### What you are asked to do
Among the lines below, copy exactly those from the one with "MnFe4N5 (I-4m2) /" through the one with "PaIr3B2 (P6/mmm) /", counting both ends.

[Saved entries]

Computed values

Cu2FeAlO4 (R-3m) / r2SCAN+U / bulk modulus: 170 GPa
Co2Ni (Pnma) / DFT-PBEsol / bulk modulus: 241 GPa
B29P (P1), ISPIN = 1 / DFT-r2SCAN / bulk modulus: 197 GPa
Sr4SnRuO8 (P4/mmm) / DFT-r2SCAN / bulk modulus: 134 GPa
Nd5Co7BH9 (P4/nmm) / DFT-r2SCAN / bulk modulus: 93 GPa
Cs4SiTe4 (P-43n) / DFT-r2SCAN / bulk modulus: 13 GPa
Nb3GaGe (Pmc21) / DFT-r2SCAN / bulk modulus: 184 GPa
BaCo3(P2O7)2 (P21/c) / r2SCAN+U / bulk modulus: 92 GPa
Hf3Fe2CuSn3 (P-62m) / DFT-r2SCAN / bulk modulus: 124 GPa
LiMnCoGe (F-43m) / DFT-r2SCAN / bulk modulus: 111 GPa
Y2Fe4AlSi3 (Amm2) / DFT-r2SCAN / bulk modulus: 109 GPa
Ti2Fe3Al (P63/mmc) / DFT-r2SCAN / bulk modulus: 140 GPa
Co7Pd2B (Cmcm) / DFT-r2SCAN / bulk modulus: 194 GPa
ordered CdCr2Te0.5S3.5 (R3m) / DFT-r2SCAN / bulk modulus: 82 GPa
CaY2H6 (Immm) / DFT-r2SCAN / bulk modulus: 70 GPa
CoGe2S4 (C2) / DFT-r2SCAN / bulk modulus: 35 GPa
MgZnBe4N4 (P2/m) / DFT-r2SCAN / bulk modulus: 205 GPa
Fe6WO12 (R-3) / DFT-r2SCAN / bulk modulus: 206 GPa
LiCo2Si (Fm-3m) / DFT-r2SCAN / bulk modulus: 193 GPa
MnFe4N5 (I-4m2) / DFT-r2SCAN / bulk modulus: 163 GPa
RbSrBi6 (Fm-3m) / r2SCAN+rVV10 / bulk modulus: 44 GPa
MoBe4C3 (P63/mmc) / DFT-r2SCAN / bulk modulus: 251 GPa
PaIr3B2 (P6/mmm) / DFT-PBEsol / bulk modulus: 298 GPa
AgGaS2 (P21/c) / DFT-r2SCAN / bulk modulus: 34 GPa; vs measured: AgGaS2 (I-42d): bulk modulus 66.8 GPa
CaLaTiNbO6 (Cc) / DFT-r2SCAN / bulk modulus: 177 GPa
La4NiTi2N7 (Immm) / DFT-r2SCAN / bulk modulus: 148 GPa
FeInTeO6 (P-421m) / DFT-r2SCAN / bulk modulus: 190 GPa
Ni2MnF6 (P42/mnm) / r2SCAN+U / bulk modulus: 114 GPa
Co2Te3 (C2/m) / r2SCAN+rVV10 / bulk modulus: 67 GPa
ScVRh2 (Fm-3m) / DFT-r2SCAN / bulk modulus: 169 GPa
CdNiO2 (R-3m) / r2SCAN+U / bulk modulus: 176 GPa
Nb33B6N14 (P321) / DFT-r2SCAN / bulk modulus: 264 GPa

Computed values

| Compound | Space group | System | Method | Remark | Result |
|---|---|---|---|---|---|
| CuSbS2 (copper antimony disulfide) | C2/c, #15 | (110) surface plane, 9.8 Å thick layer | PBEsol | doubtful: the cells may differ in a second way, such as a distortion that only some of them made, so their differences needn't come from the stated change | surface energy 0.05 J m⁻² |
| NiAg2Cu4 | R3m | (11-20) surface, 5.3 Å film | HSE06 | - | magnetization M 0.14 μB per atom |
| Sr2Zn6In | P-3m1, #164 | - | r²SCAN | - | density of states within about 0.4 eV of the Fermi energy 0.413 states/eV per atom |
| Sn5S6Se4 | P3m1 | neutral S vacancy (site 2 of 6), 45-atom cell, from the pure elements | r²SCAN | doubtful: it includes the strain energy of another functional's geometry | ΔE_f 1.52 eV |
| CaMg5P4 (11-20) | P-3m1, #164 | 8.4 Å thick layer | HSE12s | - | ionisation energy 4.75 eV |
| AgAu3Sb | C2/c, #15 | - | vdW-DF-cx | - | formation energy from the elements 0.05 eV per atom |
| HfGeO4 (hafnium germanate) | I41/amd, #141 | H_i⁰, 36 atoms per supercell, pure elements as reference | HSE06 | - | ΔE_f 2.32 eV |
| Ti3CrC4 | R-3m, #166 | Ta_Ti (site 2 of 2), sublattice concentration 1/12 | r²SCAN | doubtful | substitution energy E_sub 0.15 eV |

DFT results

manganese arsenide (Mn$_{2}$As) [No. 129], spin polarization neglected | r²SCAN | density of states within about 0.2 eV of the Fermi level: 1.091 states/eV per atom
LaY [P-6m2], +2.4% biaxial strain in the (0001) plane | SCAN | density of states within about 0.2 eV of the Fermi level: 1.880 states/eV per atom | mean Fermi velocity: 2.792 10⁵ m/s | mean in-plane stress, positive in tension: 1.304 GPa
WV$_{3}$Si$_{2}$Ge$_{2}$ [No. 6] | rSCAN | density of states within about 0.2 eV of the Fermi level: 0.598 states/eV per atom
SnZr2CGe2 [I-4m2] | GGA-PBE | density of states within about 0.2 eV of the Fermi level: 0.416 states/eV per atom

First-principles data

At the r²SCAN level, monoclinic HfTi₂Ni₃PdAs₄ [Pm] shows a mean Bader charge on hafnium atoms of 1.71 e, a mean Bader charge on titanium atoms of 1.43 e, a mean Bader charge on nickel atoms of -0.15 e, a mean Bader charge on palladium atoms of -0.60 e and a mean Bader charge on arsenic atoms of -0.88 e.
According to r²SCAN, Ti2W5 [R-3m] has a mean Bader charge on titanium atoms of 1.23 e and a mean Bader charge on tungsten atoms of -0.49 e.
At the r²SCAN level, orthorhombic Ca₅Al₂N₄ [Cmce] shows a mean Bader charge on calcium atoms of 1.40 e, a mean Bader charge on aluminum atoms of 1.15 e and a mean Bader charge on nitrogen atoms of -2.22 e.
At the r2SCAN+rVV10 level, monoclinic PbCdInCl₅ [C2/c] shows a mean Bader charge on lead atoms of 1.35 e, a mean Bader charge on cadmium atoms of 1.18 e, a mean Bader charge on indium atoms of 0.82 e and a mean Bader charge on chlorine atoms of -0.67 e.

A C-for-In substitution in indium monoarsenide (net charge +1 e) was studied in r²SCAN, where its C off-centering distance d_off equals 0.01 Å.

### Task answer
MnFe4N5 (I-4m2) / DFT-r2SCAN / bulk modulus: 163 GPa
RbSrBi6 (Fm-3m) / r2SCAN+rVV10 / bulk modulus: 44 GPa
MoBe4C3 (P63/mmc) / DFT-r2SCAN / bulk modulus: 251 GPa
PaIr3B2 (P6/mmm) / DFT-PBEsol / bulk modulus: 298 GPa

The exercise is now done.